**Exercise brief**
Whenever a line in the entries includes the word "InAlAs", copy that line out.

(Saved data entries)

----

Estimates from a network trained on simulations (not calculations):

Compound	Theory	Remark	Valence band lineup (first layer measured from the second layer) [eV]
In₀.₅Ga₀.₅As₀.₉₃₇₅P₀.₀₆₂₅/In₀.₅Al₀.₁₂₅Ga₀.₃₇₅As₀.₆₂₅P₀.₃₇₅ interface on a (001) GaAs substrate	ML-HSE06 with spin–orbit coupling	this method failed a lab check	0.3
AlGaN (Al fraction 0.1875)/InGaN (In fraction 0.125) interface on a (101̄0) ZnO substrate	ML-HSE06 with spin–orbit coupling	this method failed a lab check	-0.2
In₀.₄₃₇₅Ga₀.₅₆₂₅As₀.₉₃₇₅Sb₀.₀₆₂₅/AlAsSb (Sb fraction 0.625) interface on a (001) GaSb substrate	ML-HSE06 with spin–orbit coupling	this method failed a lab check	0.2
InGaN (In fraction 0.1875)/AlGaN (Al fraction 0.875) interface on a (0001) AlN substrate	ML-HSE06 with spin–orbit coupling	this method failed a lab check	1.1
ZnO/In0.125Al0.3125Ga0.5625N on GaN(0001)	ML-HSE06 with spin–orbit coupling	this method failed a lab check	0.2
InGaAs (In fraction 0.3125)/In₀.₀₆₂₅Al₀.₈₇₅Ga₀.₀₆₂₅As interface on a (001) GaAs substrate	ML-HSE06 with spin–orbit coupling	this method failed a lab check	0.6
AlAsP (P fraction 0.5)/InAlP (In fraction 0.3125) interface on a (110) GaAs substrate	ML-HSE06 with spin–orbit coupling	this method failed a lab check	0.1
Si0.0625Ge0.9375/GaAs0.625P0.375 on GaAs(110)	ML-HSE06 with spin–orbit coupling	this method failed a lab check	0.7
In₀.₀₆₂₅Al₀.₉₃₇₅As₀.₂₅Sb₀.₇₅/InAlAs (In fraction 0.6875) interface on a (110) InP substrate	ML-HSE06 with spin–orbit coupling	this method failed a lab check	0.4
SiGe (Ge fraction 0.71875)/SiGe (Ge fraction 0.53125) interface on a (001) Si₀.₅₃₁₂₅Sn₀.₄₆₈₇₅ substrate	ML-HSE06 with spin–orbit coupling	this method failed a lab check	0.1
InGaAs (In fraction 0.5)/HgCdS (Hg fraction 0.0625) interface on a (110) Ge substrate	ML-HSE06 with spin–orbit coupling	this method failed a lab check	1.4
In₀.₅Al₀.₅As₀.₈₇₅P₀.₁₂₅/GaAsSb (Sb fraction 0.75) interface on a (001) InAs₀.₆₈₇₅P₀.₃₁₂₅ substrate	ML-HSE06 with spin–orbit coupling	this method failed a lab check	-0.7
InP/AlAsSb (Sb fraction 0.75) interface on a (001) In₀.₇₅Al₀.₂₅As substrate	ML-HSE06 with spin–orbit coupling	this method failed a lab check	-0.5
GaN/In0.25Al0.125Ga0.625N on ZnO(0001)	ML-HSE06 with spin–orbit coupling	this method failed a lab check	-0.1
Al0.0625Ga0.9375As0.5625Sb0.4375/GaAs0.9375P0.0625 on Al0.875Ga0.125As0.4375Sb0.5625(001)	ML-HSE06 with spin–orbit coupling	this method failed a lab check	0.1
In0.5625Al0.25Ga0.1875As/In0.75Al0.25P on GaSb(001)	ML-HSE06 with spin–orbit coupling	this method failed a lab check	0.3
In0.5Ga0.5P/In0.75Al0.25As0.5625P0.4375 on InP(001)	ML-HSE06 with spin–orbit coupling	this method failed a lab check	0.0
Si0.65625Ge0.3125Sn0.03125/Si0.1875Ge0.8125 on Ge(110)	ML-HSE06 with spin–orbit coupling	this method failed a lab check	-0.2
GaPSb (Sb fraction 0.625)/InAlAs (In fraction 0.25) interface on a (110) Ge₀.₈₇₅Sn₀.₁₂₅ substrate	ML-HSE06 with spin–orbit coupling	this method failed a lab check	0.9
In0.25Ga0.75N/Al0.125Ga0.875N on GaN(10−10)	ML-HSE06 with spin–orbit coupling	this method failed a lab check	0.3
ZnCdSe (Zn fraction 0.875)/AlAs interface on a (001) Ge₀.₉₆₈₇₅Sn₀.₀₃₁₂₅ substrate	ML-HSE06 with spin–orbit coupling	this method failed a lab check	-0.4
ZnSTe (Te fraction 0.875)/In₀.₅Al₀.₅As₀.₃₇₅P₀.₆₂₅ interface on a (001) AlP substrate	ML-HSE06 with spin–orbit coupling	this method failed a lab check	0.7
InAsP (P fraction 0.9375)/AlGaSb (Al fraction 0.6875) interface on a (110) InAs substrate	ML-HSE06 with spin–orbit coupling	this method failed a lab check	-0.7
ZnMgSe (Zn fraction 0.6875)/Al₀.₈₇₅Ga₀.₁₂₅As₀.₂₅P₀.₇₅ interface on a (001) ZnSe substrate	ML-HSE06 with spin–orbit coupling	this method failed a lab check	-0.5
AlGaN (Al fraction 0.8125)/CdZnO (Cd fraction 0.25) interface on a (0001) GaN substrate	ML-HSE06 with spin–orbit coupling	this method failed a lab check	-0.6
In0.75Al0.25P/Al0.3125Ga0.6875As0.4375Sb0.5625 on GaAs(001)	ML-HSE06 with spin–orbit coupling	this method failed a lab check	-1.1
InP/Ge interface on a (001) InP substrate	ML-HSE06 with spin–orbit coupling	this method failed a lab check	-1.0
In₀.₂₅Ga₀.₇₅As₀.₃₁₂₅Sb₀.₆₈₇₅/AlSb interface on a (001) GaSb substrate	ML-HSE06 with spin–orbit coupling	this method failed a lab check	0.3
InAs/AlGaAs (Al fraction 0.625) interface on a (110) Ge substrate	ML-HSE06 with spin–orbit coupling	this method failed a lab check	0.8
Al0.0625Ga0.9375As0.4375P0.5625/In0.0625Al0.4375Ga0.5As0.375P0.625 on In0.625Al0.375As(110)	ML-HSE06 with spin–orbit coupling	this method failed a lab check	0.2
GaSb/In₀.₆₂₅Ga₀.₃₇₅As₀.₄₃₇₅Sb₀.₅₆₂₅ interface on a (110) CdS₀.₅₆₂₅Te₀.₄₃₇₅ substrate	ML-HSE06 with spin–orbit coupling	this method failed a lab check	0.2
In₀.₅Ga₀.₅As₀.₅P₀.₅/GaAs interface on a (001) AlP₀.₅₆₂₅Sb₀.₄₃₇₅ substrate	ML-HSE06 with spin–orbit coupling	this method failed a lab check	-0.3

----

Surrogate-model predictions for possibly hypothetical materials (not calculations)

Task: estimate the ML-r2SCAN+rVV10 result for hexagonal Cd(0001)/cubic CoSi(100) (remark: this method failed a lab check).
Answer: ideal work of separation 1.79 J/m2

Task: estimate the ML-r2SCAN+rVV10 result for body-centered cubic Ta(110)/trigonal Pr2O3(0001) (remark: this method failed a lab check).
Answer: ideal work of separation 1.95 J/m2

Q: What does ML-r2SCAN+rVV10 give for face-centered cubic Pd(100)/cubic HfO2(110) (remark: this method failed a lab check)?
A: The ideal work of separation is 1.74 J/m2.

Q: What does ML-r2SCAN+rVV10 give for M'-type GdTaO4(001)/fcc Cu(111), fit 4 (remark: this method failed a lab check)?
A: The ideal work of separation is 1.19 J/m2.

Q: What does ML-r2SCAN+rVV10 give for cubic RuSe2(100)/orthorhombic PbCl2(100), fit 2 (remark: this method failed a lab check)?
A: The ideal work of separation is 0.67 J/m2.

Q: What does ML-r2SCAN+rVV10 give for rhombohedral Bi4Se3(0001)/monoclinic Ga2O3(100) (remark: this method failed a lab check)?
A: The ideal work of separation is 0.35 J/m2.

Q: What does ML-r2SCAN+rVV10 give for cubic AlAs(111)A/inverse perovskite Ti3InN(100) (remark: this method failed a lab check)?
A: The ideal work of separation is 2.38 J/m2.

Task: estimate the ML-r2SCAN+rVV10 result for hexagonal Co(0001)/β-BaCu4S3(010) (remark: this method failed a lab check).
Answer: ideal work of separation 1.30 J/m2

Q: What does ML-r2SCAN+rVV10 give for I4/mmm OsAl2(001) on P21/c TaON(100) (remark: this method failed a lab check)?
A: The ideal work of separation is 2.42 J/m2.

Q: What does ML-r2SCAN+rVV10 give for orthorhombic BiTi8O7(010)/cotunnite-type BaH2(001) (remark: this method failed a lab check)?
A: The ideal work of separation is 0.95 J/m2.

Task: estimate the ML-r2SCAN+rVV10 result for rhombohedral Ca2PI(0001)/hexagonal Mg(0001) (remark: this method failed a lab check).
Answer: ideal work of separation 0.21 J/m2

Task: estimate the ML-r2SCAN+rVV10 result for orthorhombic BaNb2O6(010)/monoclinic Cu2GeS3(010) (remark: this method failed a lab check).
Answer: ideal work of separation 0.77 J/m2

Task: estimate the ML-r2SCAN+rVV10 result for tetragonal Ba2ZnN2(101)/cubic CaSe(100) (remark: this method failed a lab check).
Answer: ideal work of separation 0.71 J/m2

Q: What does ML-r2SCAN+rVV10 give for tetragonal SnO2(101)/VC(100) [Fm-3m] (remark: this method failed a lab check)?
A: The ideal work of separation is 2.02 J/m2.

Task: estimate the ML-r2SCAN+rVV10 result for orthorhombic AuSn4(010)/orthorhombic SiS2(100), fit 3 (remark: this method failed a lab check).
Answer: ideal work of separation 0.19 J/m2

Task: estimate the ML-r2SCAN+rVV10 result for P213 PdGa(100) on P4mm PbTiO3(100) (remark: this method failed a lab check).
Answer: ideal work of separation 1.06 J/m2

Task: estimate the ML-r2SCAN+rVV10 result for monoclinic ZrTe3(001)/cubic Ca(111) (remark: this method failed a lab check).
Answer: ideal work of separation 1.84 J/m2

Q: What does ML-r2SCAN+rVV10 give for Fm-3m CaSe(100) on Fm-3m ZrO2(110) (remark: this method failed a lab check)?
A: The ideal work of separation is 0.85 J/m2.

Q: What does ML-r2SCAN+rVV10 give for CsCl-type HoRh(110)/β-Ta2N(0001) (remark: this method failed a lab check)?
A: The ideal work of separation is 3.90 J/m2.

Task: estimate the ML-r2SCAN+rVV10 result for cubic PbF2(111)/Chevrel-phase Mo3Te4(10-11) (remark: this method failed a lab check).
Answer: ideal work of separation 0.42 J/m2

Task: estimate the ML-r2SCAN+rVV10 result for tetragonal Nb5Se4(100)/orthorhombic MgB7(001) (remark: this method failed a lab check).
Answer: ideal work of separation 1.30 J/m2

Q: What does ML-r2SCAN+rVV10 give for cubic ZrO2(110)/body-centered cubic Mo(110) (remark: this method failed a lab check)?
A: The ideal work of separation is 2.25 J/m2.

----

**Answer for the task**
In₀.₀₆₂₅Al₀.₉₃₇₅As₀.₂₅Sb₀.₇₅/InAlAs (In fraction 0.6875) interface on a (110) InP substrate	ML-HSE06 with spin–orbit coupling	this method failed a lab check	0.4
GaPSb (Sb fraction 0.625)/InAlAs (In fraction 0.25) interface on a (110) Ge₀.₈₇₅Sn₀.₁₂₅ substrate	ML-HSE06 with spin–orbit coupling	this method failed a lab check	0.9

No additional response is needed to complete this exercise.